→ Instructions for the task: From the data below, retype exactly the lines starting with the one that contains "level, rhombohedral ordered" and ending with the one that contains "of 104.6 K.", both included.

━━━━━━━━━━

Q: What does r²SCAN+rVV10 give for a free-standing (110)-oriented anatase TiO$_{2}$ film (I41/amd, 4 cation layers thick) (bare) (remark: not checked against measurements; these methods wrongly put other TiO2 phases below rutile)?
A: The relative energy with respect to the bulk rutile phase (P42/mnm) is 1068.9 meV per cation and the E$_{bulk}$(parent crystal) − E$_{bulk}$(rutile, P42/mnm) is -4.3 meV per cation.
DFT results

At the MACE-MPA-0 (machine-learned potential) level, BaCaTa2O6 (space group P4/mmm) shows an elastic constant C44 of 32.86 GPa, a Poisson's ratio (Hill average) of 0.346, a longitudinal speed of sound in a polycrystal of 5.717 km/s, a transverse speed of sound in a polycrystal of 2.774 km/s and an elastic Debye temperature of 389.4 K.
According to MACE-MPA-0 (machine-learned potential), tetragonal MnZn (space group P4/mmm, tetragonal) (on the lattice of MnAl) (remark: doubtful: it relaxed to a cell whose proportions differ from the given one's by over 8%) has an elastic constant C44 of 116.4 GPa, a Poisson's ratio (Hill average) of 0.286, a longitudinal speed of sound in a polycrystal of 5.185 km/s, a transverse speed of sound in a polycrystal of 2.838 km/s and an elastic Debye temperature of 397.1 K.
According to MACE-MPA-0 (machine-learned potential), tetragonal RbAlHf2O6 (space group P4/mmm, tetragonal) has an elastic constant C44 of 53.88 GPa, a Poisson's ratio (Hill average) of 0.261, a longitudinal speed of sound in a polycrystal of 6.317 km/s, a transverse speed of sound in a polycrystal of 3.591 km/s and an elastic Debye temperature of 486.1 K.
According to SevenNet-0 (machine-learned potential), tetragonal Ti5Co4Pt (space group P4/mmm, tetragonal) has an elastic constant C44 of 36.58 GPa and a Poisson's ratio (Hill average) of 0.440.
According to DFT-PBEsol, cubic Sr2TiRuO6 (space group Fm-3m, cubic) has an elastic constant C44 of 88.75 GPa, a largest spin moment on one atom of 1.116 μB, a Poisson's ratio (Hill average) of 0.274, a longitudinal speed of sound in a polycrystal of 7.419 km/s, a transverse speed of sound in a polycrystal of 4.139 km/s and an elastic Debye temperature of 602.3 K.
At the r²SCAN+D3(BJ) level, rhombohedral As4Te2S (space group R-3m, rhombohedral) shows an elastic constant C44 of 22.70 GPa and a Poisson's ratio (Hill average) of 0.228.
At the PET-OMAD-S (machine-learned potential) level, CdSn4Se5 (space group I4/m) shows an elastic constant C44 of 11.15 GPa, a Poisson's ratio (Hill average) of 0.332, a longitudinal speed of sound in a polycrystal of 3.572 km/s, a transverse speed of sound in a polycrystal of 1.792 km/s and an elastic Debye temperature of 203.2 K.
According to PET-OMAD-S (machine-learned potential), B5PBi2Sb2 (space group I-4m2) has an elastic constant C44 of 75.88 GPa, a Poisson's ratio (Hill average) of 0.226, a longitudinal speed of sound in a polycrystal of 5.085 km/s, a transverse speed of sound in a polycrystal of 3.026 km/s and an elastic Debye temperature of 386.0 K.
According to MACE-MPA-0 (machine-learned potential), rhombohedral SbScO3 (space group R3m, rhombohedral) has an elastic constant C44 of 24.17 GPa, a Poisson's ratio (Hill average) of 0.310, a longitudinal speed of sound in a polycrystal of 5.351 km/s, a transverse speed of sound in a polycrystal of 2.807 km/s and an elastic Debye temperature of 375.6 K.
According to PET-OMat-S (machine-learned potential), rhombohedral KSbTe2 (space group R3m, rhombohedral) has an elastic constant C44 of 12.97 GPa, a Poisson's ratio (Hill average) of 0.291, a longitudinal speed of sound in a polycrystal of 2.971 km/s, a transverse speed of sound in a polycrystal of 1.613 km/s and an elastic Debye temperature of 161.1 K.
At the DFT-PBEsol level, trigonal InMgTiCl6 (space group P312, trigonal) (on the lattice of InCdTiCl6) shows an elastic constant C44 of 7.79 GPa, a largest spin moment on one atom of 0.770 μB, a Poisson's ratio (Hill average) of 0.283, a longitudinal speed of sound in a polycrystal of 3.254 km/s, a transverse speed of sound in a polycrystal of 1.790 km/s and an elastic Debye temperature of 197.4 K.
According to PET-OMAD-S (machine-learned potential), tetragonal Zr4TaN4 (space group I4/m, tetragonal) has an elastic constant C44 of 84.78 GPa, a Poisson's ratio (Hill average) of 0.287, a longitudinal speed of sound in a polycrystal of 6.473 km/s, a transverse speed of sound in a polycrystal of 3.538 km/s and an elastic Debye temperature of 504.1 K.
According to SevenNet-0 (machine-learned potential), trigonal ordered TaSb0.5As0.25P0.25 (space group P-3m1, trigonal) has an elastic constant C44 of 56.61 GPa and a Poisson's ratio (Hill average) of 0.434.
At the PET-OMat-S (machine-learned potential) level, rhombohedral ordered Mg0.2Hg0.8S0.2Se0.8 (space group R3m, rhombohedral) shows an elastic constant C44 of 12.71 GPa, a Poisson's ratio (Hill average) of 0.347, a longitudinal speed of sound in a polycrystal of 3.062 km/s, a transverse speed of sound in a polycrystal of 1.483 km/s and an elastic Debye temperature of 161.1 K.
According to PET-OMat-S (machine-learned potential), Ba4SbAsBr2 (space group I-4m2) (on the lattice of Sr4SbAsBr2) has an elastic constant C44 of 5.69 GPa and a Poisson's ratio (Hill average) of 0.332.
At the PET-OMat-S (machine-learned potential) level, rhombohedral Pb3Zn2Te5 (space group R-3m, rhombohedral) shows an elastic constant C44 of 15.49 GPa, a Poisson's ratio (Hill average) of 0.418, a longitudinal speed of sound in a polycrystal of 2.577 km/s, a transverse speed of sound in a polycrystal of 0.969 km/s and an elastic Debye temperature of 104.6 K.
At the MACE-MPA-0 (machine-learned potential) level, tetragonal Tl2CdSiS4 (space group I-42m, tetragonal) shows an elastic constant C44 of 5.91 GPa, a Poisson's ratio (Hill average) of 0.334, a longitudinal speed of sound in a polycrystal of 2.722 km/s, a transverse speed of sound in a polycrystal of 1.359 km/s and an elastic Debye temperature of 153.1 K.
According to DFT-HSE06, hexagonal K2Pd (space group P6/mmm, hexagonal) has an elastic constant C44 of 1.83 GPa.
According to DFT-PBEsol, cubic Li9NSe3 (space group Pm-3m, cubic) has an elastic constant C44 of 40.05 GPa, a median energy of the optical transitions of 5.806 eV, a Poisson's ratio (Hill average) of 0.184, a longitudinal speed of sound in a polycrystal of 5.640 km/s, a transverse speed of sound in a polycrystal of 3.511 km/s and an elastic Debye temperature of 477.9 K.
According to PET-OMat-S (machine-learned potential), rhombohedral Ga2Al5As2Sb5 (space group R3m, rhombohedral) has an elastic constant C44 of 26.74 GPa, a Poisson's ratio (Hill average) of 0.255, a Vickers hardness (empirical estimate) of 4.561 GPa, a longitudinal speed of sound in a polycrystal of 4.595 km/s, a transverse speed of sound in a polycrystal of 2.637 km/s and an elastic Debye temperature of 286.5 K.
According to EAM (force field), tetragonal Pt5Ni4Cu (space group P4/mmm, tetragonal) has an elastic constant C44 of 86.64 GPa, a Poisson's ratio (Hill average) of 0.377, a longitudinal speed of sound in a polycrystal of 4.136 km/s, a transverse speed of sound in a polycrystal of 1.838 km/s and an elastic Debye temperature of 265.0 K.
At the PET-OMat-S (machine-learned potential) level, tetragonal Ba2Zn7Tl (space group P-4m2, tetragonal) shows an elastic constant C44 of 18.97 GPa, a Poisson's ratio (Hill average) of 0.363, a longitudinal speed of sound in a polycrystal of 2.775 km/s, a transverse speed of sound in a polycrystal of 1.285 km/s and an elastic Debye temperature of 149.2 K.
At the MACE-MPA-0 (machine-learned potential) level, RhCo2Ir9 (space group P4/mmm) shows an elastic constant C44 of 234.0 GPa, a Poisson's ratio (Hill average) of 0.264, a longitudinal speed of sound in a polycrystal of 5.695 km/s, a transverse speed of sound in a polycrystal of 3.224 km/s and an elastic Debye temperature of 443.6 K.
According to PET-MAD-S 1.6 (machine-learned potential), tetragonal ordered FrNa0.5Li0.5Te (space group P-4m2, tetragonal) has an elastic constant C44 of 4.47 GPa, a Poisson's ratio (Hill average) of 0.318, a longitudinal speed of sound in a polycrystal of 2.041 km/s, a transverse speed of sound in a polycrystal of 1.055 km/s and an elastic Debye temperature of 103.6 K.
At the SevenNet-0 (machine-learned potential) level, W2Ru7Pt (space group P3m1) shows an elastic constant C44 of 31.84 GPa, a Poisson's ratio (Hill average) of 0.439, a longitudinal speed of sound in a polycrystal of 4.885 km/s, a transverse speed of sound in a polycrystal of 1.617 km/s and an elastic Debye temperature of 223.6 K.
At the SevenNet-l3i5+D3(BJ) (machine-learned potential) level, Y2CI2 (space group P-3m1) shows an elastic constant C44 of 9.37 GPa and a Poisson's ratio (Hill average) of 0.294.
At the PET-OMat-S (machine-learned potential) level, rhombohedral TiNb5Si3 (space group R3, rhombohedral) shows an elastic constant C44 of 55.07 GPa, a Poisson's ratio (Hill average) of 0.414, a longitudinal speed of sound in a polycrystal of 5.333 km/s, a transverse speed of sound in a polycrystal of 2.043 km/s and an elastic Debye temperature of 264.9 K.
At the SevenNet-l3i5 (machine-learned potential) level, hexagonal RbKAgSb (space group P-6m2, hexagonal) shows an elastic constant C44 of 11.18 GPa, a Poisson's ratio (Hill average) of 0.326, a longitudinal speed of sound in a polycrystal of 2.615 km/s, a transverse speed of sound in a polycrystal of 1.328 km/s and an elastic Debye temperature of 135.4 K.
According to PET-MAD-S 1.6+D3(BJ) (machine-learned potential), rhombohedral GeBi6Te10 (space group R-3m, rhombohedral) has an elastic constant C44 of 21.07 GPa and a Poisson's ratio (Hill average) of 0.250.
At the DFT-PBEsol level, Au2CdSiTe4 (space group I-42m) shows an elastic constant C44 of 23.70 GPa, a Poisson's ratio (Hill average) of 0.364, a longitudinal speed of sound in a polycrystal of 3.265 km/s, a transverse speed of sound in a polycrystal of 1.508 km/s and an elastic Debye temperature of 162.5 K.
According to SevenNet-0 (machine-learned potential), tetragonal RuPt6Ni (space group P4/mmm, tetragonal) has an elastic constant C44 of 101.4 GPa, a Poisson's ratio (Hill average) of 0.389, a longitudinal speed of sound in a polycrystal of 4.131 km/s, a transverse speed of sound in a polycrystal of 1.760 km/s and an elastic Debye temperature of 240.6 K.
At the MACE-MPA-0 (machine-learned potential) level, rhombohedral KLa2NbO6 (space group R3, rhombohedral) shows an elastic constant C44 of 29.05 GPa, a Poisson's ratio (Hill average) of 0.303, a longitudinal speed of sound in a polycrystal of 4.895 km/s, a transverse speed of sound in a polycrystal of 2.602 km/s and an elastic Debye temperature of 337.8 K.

━━━━━━━━━━

→ Written solution:
At the PET-OMat-S (machine-learned potential) level, rhombohedral ordered Mg0.2Hg0.8S0.2Se0.8 (space group R3m, rhombohedral) shows an elastic constant C44 of 12.71 GPa, a Poisson's ratio (Hill average) of 0.347, a longitudinal speed of sound in a polycrystal of 3.062 km/s, a transverse speed of sound in a polycrystal of 1.483 km/s and an elastic Debye temperature of 161.1 K.
According to PET-OMat-S (machine-learned potential), Ba4SbAsBr2 (space group I-4m2) (on the lattice of Sr4SbAsBr2) has an elastic constant C44 of 5.69 GPa and a Poisson's ratio (Hill average) of 0.332.
At the PET-OMat-S (machine-learned potential) level, rhombohedral Pb3Zn2Te5 (space group R-3m, rhombohedral) shows an elastic constant C44 of 15.49 GPa, a Poisson's ratio (Hill average) of 0.418, a longitudinal speed of sound in a polycrystal of 2.577 km/s, a transverse speed of sound in a polycrystal of 0.969 km/s and an elastic Debye temperature of 104.6 K.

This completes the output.